About this exercise: Using the listing below, return every line that includes "compression".

Exercise inputs:
# # #

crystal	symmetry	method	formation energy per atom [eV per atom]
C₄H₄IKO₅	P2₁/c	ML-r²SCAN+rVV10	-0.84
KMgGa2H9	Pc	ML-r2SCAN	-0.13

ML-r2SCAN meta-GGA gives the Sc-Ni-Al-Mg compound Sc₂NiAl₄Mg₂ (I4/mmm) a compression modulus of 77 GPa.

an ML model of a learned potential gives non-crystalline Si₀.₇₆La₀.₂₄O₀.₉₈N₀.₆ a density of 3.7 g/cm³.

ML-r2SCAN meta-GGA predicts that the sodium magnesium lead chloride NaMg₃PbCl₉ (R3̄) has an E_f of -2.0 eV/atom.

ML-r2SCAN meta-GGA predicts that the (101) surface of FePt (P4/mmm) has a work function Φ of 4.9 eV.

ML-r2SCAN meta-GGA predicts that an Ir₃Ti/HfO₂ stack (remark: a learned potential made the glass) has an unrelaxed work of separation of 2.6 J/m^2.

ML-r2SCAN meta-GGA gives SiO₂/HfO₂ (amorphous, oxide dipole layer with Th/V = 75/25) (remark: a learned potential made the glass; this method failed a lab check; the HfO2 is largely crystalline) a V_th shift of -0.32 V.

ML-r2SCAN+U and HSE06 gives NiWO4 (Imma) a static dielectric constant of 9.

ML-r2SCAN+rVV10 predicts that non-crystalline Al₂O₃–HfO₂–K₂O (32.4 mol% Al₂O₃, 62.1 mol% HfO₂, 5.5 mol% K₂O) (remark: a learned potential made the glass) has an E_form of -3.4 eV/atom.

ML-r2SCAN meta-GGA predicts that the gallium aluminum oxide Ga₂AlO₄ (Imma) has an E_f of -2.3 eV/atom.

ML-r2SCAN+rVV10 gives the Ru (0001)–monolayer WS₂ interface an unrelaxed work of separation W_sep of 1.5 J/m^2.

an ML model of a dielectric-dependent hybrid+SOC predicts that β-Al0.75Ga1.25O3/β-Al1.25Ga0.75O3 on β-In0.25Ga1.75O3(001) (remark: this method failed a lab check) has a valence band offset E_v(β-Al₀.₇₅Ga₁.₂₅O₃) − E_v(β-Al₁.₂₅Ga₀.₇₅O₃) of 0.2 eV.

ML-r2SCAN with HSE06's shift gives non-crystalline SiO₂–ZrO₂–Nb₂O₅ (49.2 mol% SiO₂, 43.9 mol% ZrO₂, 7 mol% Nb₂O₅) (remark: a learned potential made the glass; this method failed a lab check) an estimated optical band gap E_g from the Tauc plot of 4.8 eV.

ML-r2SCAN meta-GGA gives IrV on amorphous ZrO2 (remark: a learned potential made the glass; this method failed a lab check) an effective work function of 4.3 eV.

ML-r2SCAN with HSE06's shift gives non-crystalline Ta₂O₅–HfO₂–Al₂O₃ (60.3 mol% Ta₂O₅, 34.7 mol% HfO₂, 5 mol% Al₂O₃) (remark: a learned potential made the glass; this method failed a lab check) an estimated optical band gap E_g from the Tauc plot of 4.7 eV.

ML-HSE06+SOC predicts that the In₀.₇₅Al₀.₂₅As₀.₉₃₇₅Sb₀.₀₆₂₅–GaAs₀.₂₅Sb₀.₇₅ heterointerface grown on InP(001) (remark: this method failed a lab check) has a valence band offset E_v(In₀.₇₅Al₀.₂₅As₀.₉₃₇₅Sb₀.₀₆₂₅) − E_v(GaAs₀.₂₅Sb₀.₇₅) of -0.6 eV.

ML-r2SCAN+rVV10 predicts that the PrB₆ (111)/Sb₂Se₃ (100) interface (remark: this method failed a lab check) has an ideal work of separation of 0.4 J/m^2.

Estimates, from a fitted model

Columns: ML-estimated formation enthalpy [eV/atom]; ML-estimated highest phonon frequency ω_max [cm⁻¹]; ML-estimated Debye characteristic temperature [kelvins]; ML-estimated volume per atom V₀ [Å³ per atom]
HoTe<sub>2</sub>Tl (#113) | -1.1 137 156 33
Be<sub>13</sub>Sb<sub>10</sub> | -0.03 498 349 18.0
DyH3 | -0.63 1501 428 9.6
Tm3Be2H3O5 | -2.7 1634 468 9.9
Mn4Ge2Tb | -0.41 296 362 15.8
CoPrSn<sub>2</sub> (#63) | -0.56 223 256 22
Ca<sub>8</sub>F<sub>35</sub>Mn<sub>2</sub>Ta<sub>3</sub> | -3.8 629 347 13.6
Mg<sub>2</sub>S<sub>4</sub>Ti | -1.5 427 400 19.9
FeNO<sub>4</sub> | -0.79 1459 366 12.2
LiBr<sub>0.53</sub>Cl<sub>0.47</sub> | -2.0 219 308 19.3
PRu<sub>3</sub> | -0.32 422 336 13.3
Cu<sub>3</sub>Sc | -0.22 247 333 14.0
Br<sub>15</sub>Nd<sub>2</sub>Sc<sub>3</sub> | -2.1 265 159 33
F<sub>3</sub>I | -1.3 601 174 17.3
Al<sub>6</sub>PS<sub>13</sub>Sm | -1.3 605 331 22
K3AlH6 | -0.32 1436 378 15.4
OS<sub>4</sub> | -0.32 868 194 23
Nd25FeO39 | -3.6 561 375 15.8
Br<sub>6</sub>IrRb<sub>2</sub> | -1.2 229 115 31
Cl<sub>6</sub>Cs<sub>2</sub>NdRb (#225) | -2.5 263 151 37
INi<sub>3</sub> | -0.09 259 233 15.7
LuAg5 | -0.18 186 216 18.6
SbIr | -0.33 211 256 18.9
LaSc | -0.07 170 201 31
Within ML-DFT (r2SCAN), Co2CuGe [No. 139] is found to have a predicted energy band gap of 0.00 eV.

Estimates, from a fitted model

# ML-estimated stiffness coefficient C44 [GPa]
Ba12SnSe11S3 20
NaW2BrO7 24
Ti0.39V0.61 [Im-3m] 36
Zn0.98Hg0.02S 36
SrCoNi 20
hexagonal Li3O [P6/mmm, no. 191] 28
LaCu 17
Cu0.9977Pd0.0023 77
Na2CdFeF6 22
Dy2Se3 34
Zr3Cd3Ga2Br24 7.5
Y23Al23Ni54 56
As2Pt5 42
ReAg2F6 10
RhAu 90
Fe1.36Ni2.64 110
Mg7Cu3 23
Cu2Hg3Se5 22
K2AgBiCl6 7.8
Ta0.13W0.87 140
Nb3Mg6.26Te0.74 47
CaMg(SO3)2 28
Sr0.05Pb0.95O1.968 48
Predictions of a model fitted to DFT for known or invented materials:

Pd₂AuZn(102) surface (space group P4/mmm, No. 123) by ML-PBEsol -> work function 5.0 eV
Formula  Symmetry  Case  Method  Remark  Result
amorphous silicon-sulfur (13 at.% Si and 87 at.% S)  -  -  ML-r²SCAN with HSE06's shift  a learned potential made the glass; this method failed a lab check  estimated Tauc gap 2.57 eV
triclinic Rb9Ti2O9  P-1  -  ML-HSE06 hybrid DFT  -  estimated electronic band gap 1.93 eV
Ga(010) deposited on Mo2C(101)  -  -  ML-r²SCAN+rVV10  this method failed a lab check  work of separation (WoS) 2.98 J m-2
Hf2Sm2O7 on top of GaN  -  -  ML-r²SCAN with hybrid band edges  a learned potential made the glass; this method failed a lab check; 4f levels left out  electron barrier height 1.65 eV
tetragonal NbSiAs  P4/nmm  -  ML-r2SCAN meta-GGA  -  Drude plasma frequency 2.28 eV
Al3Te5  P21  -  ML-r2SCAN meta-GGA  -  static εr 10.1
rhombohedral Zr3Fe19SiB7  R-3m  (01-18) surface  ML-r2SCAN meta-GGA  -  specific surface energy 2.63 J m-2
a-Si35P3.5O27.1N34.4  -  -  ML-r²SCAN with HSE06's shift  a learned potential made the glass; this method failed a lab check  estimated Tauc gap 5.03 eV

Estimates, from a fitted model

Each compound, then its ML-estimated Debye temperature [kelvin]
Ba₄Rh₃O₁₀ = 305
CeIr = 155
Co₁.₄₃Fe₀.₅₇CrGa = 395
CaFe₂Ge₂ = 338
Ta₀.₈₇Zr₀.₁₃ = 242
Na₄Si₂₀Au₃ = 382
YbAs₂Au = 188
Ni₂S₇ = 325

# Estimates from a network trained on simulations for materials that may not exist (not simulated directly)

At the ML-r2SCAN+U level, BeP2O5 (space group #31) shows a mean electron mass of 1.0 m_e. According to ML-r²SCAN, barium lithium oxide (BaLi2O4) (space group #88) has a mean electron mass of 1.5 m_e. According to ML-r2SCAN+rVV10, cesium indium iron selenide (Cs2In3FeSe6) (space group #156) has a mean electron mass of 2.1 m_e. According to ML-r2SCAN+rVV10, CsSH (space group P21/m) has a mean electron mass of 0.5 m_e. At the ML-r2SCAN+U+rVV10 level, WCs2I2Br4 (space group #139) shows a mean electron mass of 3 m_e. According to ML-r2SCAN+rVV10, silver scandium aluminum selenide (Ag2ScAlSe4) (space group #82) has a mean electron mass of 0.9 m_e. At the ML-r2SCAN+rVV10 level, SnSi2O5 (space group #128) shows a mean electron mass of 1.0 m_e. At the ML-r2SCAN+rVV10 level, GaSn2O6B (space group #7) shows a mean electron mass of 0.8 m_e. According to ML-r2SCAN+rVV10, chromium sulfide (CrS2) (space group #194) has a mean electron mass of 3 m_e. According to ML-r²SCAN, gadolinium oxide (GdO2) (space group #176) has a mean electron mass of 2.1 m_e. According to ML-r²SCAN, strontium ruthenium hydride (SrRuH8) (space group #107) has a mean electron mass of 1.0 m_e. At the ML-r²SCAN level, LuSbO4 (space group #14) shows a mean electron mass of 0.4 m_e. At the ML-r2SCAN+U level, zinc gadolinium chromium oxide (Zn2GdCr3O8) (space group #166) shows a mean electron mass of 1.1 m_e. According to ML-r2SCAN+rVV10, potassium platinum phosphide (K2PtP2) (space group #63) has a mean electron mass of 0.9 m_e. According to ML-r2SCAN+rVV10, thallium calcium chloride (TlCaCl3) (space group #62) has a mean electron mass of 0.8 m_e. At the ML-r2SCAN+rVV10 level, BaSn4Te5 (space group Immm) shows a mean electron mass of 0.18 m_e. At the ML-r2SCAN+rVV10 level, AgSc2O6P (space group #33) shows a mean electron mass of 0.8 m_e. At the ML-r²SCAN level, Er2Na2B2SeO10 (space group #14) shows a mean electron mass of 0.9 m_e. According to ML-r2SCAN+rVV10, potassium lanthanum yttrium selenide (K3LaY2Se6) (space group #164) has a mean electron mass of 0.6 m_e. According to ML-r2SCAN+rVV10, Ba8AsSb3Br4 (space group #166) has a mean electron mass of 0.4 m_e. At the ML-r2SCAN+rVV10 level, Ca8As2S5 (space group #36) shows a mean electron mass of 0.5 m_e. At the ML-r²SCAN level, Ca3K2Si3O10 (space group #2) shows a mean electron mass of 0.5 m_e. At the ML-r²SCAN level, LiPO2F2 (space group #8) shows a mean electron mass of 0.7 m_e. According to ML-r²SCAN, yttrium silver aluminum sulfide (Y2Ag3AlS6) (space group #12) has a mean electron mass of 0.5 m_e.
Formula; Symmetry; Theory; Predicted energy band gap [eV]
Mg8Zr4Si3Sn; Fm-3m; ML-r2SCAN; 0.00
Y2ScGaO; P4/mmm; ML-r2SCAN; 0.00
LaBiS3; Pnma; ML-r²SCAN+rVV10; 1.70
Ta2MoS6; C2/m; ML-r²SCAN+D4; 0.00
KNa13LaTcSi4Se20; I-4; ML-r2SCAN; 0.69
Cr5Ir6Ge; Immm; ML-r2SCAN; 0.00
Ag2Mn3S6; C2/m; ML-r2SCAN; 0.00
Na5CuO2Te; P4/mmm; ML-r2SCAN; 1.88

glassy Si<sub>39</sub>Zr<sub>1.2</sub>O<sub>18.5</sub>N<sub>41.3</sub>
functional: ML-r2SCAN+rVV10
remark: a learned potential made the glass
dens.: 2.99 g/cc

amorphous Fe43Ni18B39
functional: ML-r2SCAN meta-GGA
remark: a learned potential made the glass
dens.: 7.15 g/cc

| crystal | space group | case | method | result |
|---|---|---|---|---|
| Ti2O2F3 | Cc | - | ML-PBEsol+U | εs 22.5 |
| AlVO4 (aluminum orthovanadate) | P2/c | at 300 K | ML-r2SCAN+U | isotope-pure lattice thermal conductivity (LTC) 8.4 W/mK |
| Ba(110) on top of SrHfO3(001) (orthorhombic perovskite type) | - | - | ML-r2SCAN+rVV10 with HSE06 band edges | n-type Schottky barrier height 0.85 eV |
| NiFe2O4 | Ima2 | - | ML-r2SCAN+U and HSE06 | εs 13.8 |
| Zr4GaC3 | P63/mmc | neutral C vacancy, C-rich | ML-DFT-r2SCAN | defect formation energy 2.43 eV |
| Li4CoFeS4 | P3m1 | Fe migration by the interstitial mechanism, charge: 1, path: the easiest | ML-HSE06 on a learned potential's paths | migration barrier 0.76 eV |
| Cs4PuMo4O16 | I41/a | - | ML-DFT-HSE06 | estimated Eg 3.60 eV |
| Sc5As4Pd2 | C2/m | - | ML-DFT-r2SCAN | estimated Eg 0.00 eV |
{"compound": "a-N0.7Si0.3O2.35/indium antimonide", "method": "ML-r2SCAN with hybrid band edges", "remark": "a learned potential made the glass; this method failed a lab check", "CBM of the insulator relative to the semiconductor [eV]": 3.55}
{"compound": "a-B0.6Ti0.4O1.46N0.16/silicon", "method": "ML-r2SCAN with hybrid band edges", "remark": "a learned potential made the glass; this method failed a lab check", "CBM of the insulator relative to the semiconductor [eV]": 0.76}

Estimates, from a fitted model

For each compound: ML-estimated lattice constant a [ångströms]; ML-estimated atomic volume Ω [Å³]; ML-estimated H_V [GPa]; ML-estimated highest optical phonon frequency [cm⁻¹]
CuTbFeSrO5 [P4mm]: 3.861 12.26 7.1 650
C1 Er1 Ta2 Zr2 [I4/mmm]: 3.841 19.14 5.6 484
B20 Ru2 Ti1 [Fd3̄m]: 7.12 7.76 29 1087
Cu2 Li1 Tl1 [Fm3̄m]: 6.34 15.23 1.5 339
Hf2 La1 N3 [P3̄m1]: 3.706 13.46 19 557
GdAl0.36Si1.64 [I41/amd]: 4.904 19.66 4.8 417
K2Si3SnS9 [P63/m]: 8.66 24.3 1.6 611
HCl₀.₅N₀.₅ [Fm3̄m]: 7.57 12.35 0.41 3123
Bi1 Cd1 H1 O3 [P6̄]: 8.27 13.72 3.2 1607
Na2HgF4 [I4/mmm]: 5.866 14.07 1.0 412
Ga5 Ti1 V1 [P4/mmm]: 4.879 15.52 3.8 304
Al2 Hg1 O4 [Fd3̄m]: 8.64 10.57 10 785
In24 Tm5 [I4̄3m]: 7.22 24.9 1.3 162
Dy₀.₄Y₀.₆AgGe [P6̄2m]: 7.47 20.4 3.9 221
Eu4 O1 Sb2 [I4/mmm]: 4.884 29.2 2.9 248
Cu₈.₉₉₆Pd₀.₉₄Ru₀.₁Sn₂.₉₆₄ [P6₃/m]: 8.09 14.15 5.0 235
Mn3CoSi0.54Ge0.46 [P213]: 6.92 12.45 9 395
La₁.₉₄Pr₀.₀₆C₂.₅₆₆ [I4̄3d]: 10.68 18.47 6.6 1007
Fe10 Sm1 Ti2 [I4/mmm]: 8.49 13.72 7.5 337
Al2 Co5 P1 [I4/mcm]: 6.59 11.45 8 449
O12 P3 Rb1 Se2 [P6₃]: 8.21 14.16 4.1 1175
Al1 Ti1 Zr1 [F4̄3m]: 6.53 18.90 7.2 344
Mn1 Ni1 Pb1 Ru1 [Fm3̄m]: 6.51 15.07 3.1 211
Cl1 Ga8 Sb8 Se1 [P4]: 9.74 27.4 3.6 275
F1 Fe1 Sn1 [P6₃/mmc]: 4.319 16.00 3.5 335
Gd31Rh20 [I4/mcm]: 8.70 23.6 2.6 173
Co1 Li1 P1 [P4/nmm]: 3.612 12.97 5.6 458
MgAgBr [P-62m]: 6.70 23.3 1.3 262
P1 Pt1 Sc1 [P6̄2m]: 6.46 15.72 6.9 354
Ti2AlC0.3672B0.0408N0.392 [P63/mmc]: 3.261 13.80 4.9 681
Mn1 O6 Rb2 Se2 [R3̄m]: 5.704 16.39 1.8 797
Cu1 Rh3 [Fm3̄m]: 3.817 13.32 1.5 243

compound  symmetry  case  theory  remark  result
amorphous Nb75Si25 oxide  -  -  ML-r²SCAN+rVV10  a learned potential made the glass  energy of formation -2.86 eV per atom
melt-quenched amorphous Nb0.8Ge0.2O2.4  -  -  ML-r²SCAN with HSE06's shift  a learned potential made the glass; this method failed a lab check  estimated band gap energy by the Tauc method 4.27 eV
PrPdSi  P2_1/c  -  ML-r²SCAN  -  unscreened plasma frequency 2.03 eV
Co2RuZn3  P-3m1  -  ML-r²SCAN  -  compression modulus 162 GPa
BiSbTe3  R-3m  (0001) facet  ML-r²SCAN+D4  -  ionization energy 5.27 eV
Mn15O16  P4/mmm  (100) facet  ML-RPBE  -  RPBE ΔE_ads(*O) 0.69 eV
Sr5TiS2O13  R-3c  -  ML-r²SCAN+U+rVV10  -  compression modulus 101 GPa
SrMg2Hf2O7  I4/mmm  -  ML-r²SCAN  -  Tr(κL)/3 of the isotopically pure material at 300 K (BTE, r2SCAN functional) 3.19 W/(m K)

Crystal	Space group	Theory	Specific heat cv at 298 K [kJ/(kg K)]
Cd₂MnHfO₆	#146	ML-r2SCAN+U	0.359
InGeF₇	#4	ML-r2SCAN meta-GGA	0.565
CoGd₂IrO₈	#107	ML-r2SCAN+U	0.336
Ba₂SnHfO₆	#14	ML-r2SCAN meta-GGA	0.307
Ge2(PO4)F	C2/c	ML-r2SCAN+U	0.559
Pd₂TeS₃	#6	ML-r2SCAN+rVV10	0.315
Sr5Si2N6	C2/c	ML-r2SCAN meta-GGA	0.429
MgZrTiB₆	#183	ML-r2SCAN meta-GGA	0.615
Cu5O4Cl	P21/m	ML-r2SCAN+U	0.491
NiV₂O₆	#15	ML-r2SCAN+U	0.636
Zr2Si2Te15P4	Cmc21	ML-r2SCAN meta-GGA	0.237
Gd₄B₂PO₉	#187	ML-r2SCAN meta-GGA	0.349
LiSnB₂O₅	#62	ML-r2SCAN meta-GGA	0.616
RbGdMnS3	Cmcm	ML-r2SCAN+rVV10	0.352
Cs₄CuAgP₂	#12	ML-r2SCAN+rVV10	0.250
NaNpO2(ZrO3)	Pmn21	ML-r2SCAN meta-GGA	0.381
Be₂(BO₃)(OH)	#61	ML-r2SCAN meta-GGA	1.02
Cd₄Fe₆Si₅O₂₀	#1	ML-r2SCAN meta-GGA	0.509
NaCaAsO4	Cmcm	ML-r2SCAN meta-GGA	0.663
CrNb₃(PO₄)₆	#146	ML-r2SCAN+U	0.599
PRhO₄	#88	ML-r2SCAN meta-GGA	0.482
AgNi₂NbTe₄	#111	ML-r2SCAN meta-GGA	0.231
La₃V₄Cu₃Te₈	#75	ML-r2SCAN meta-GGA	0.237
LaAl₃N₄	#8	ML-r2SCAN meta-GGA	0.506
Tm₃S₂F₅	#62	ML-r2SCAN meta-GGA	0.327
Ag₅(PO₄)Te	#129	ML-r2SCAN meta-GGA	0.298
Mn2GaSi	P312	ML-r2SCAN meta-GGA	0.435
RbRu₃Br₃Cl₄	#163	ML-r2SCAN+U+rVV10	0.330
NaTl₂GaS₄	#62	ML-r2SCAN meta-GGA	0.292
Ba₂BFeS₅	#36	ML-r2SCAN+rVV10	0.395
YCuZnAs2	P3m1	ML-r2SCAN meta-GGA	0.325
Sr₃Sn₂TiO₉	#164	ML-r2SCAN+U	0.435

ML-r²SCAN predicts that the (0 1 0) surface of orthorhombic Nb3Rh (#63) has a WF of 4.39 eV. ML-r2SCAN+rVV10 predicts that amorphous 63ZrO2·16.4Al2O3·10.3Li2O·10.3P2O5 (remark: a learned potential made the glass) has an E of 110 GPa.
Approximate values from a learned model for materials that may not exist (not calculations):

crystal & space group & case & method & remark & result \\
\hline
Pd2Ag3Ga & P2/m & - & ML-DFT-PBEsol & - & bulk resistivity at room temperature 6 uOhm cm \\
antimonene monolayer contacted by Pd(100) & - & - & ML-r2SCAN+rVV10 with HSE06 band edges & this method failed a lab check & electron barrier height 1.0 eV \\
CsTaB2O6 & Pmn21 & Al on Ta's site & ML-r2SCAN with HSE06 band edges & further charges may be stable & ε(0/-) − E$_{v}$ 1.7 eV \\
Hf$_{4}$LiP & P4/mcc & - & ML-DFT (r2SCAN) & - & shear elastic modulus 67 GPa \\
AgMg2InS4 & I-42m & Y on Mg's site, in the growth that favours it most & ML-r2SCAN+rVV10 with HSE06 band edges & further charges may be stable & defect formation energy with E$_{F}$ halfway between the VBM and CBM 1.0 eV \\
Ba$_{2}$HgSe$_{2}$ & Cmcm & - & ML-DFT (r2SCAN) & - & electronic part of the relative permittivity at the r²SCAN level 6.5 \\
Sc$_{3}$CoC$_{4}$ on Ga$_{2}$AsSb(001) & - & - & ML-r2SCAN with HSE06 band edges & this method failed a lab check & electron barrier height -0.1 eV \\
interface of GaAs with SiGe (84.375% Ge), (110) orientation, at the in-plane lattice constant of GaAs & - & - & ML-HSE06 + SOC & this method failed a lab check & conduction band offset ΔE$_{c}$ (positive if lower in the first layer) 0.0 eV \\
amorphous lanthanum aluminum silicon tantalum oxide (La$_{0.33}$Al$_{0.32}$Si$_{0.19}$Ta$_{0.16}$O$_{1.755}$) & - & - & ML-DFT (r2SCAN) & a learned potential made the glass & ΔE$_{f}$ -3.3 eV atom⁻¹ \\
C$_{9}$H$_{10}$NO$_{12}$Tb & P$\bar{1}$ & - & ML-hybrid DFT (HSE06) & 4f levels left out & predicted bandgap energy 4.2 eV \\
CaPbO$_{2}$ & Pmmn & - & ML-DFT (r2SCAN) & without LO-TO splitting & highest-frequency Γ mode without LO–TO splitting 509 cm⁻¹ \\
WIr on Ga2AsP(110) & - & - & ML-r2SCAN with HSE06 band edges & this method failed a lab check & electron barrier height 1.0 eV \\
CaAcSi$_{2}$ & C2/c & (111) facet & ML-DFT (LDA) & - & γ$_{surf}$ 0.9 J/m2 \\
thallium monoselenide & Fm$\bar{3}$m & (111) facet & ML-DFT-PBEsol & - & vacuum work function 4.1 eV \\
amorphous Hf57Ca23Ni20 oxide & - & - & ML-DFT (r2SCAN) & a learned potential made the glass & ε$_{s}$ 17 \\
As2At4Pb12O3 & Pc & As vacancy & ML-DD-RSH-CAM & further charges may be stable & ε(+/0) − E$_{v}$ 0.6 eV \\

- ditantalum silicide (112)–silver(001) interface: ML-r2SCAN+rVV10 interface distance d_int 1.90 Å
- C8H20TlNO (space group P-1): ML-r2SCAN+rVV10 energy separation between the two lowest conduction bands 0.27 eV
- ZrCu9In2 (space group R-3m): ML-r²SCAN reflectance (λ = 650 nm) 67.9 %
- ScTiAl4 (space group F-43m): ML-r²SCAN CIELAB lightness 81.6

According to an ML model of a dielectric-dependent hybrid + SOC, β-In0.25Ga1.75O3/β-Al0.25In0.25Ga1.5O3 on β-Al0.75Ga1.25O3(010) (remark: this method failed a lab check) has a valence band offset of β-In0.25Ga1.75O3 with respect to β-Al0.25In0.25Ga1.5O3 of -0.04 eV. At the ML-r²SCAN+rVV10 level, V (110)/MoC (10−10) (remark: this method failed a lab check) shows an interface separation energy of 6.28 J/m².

# # #

Answer section:
ML-r2SCAN meta-GGA gives the Sc-Ni-Al-Mg compound Sc₂NiAl₄Mg₂ (I4/mmm) a compression modulus of 77 GPa.
Co2RuZn3  P-3m1  -  ML-r²SCAN  -  compression modulus 162 GPa
Sr5TiS2O13  R-3c  -  ML-r²SCAN+U+rVV10  -  compression modulus 101 GPa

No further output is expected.